* _WHAT TO DO_:
Every line from the one containing "According to PBE0-D3(BJ)//ωB97X-D3(BJ), the product" to the one containing "-26.6 kJ mol⁻¹." in the records below, both included, must be set down exactly, and no other line.

Saved data entries:
Formula & Space group & System & Theory & Calculated widest band gap in the vicinity of the Fermi level [eV] & Calculated E$_{LUMO}$ − E$_{HOMO}$ [eV] \\
\hline
anhydrite (calcium sulfate) & Cmcm & neutral S-site vacancy, 36-atom supercell & GGA-PBEsol & 3.045 & 1.426 \\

First-principles data

At the PBE0-D3(BJ)//ωB97X-D3(BJ) level, the product complex of the gas-phase protolysis IrCp(CO)2 + N2H4 → Ir(NH2NH)(CO)2 + CpH (spin singlet) (remark: not checked against measurements) shows a H_rel (298 K, separated reactants as zero) of 65.1 kJ mol⁻¹.

At the PW6B95-D3(BJ)//ωB97X-D3(BJ) level, an intermediate of the gas-phase silylation Ir(acac)(CO)2 + SiHCl3 → Ir(SiCl3)(CO)2 + Hacac (singlet, whose only reacting bonds are the old Ir-O and the new Ir-Si; Hacac: acetylacetone (enol), acac: acetylacetonate) (remark: not checked against measurements) shows a H_rel (298 K, separated reactants as zero) of -43.4 kJ mol⁻¹.

According to PBE0-D3(BJ)//ωB97X-D3(BJ), the reactant complex (RC) for the abstraction Zn(C2H5)2(g) + H(g) → Zn(C2H4)(C2H5)(g) + H2(g) (doublet state) (remark: not checked against measurements) has a H_rel (298 K, separated reactants as zero) of -69.1 kJ mol⁻¹.

According to PBE0-D3(BJ)//ωB97X-D3(BJ), the pre-reaction complex for the gas-phase reaction MoOF4 + Si(NH2)4 → MoO(NHSi(NH2)3)F3 + HF (singlet; second reactant: a molecular model of an amino group; surface modeled: silicon nitride) (remark: not checked against measurements) has a H_rel (298 K, separated reactants as zero) of -95.6 kJ mol⁻¹.

According to PW6B95-D3(BJ)//ωB97X-D3(BJ), the reactant complex of the gas-phase oxidative addition Rh(Me-amd)(CO) + NH3 → RhH(Me-amd)(NH2)(CO) (singlet; Me-amd: N,N'-dimethylacetamidinate) (remark: not checked against measurements) has a H_rel (298 K, separated reactants as zero) of -128.1 kJ mol⁻¹.

According to PW6B95-D3(BJ)//ωB97X-D3(BJ), the product complex of the gas-phase reaction Hf(CH3O)3Cp + C6H5OH → Hf(OC6H5)(CH3O)2Cp + CH3OH (singlet; second reactant: a molecular model of a phenolic hydroxyl; surface modeled: an oxidised carbon mask, or a resist) (remark: not checked against measurements) has a H_rel (298 K, separated reactants as zero) of -50.3 kJ mol⁻¹.

At the r2SCAN-D4//ωB97X-D3(BJ) level, the reactant complex of the gas-phase ligand exchange Ir(acac)(CO)2 + BCl3 → IrCl(CO)2 + BCl2OC(CH3)(CHC(CH3)(O)) (singlet; acac: acetylacetonate) (remark: not checked against measurements) shows a H_rel (298 K, separated reactants as zero) of -0.3 kJ mol⁻¹.

According to PBE0-D3(BJ)//ωB97X-D3(BJ), the product complex of the gas-phase protolysis Rh(C2H4)2Cp + CH3OH → Rh(C2H4)2(CH3O) + CpH (singlet) (remark: not checked against measurements) has a H_rel (298 K, separated reactants as zero) of 99.4 kJ mol⁻¹.

According to ωB97M-V//ωB97X-D3(BJ), the reactant complex of the gas-phase ligand exchange Ru(C2H5)Cp(CO)2 + AlH3 → RuHCp(CO)2 + AlH2(C2H5) (spin singlet) (remark: not checked against measurements) has a H_rel (298 K, separated reactants as zero) of -34.6 kJ mol⁻¹.

According to PW6B95-D3(BJ)//ωB97X-D3(BJ), the reactant complex of the gas-phase oxidative addition Pt(CH3)2(cod) + HCl → PtH(CH3)2(cod)Cl (singlet; cod: 1,5-cyclooctadiene) (remark: not checked against measurements) has a H_rel (298 K, separated reactants as zero) of -26.6 kJ mol⁻¹.

According to PW6B95-D3(BJ)//ωB97X-D3(BJ), an intermediate of the gas-phase ligand exchange HfF4 + AlH3 → HfHF3 + AlH2F (singlet, with both the old and the new bonds) (remark: not checked against measurements) has a H_rel (298 K, separated reactants as zero) of -111.7 kJ mol⁻¹.

At the PW6B95-D3(BJ)//ωB97X-D3(BJ) level, the reactant complex of the gas-phase protolysis CuCl + (CH3)3CNH2 → Cu((CH3)3CNH) + HCl (spin singlet) (remark: not checked against measurements) shows a H_rel (298 K, separated reactants as zero) of -176.1 kJ mol⁻¹.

* _OUTPUT FOR THIS EXERCISE_:
According to PBE0-D3(BJ)//ωB97X-D3(BJ), the product complex of the gas-phase protolysis Rh(C2H4)2Cp + CH3OH → Rh(C2H4)2(CH3O) + CpH (singlet) (remark: not checked against measurements) has a H_rel (298 K, separated reactants as zero) of 99.4 kJ mol⁻¹.

According to ωB97M-V//ωB97X-D3(BJ), the reactant complex of the gas-phase ligand exchange Ru(C2H5)Cp(CO)2 + AlH3 → RuHCp(CO)2 + AlH2(C2H5) (spin singlet) (remark: not checked against measurements) has a H_rel (298 K, separated reactants as zero) of -34.6 kJ mol⁻¹.

According to PW6B95-D3(BJ)//ωB97X-D3(BJ), the reactant complex of the gas-phase oxidative addition Pt(CH3)2(cod) + HCl → PtH(CH3)2(cod)Cl (singlet; cod: 1,5-cyclooctadiene) (remark: not checked against measurements) has a H_rel (298 K, separated reactants as zero) of -26.6 kJ mol⁻¹.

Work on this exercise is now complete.